• Prompt:
Copy out exactly the lines from the line containing "DFT-r2SCAN | 90.50 |" to the end of the listing.

• Records to process:

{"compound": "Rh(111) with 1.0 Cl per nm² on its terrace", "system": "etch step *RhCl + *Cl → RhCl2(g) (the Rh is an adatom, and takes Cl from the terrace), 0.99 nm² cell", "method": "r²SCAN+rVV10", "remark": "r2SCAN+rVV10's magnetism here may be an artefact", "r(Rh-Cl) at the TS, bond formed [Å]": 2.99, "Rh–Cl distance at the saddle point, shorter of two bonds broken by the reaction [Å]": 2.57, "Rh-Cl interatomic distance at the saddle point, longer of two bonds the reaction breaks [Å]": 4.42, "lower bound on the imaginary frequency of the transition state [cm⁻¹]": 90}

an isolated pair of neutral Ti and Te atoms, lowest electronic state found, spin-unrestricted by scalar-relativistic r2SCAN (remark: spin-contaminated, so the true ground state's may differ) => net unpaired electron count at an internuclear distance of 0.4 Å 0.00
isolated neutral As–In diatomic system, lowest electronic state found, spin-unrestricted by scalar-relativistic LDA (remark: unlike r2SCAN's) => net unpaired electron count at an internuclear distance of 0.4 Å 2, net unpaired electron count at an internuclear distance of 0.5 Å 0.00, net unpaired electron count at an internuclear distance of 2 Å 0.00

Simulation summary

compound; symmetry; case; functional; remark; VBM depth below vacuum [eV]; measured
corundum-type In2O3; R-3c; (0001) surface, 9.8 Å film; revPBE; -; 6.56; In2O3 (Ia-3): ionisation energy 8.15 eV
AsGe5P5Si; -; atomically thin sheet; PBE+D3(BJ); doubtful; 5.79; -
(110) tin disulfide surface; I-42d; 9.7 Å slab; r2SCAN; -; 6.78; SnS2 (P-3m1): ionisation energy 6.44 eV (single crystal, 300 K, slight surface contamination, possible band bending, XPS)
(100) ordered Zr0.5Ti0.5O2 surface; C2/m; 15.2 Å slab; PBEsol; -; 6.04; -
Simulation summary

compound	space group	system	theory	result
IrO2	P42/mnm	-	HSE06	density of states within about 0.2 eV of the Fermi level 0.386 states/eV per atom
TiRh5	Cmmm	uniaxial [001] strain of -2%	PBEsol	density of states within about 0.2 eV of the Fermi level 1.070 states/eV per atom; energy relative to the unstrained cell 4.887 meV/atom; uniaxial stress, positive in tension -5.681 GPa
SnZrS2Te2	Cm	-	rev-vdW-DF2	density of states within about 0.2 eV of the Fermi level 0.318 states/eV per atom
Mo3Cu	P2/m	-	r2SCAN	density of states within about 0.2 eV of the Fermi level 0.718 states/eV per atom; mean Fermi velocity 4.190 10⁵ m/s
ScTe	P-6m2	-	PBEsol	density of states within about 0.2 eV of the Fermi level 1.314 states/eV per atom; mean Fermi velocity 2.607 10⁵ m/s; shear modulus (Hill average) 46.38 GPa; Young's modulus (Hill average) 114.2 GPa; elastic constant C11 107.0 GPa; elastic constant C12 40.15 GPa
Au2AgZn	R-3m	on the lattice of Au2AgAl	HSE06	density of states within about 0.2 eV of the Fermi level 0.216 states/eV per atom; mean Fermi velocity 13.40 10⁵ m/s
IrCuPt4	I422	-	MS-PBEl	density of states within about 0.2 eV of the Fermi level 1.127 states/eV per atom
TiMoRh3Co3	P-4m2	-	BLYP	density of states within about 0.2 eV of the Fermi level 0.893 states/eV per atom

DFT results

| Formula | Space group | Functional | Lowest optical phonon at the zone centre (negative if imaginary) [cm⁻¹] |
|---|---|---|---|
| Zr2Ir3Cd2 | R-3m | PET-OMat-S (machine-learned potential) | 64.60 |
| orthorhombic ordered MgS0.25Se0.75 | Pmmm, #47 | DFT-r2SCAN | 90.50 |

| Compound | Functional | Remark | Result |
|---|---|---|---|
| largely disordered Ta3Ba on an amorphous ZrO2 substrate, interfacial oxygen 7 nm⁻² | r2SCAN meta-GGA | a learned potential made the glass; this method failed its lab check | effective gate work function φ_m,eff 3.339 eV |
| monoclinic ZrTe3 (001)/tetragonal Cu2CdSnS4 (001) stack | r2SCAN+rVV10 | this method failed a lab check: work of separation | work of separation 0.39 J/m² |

• Exercise answer:
| orthorhombic ordered MgS0.25Se0.75 | Pmmm, #47 | DFT-r2SCAN | 90.50 |

| Compound | Functional | Remark | Result |
|---|---|---|---|
| largely disordered Ta3Ba on an amorphous ZrO2 substrate, interfacial oxygen 7 nm⁻² | r2SCAN meta-GGA | a learned potential made the glass; this method failed its lab check | effective gate work function φ_m,eff 3.339 eV |
| monoclinic ZrTe3 (001)/tetragonal Cu2CdSnS4 (001) stack | r2SCAN+rVV10 | this method failed a lab check: work of separation | work of separation 0.39 J/m² |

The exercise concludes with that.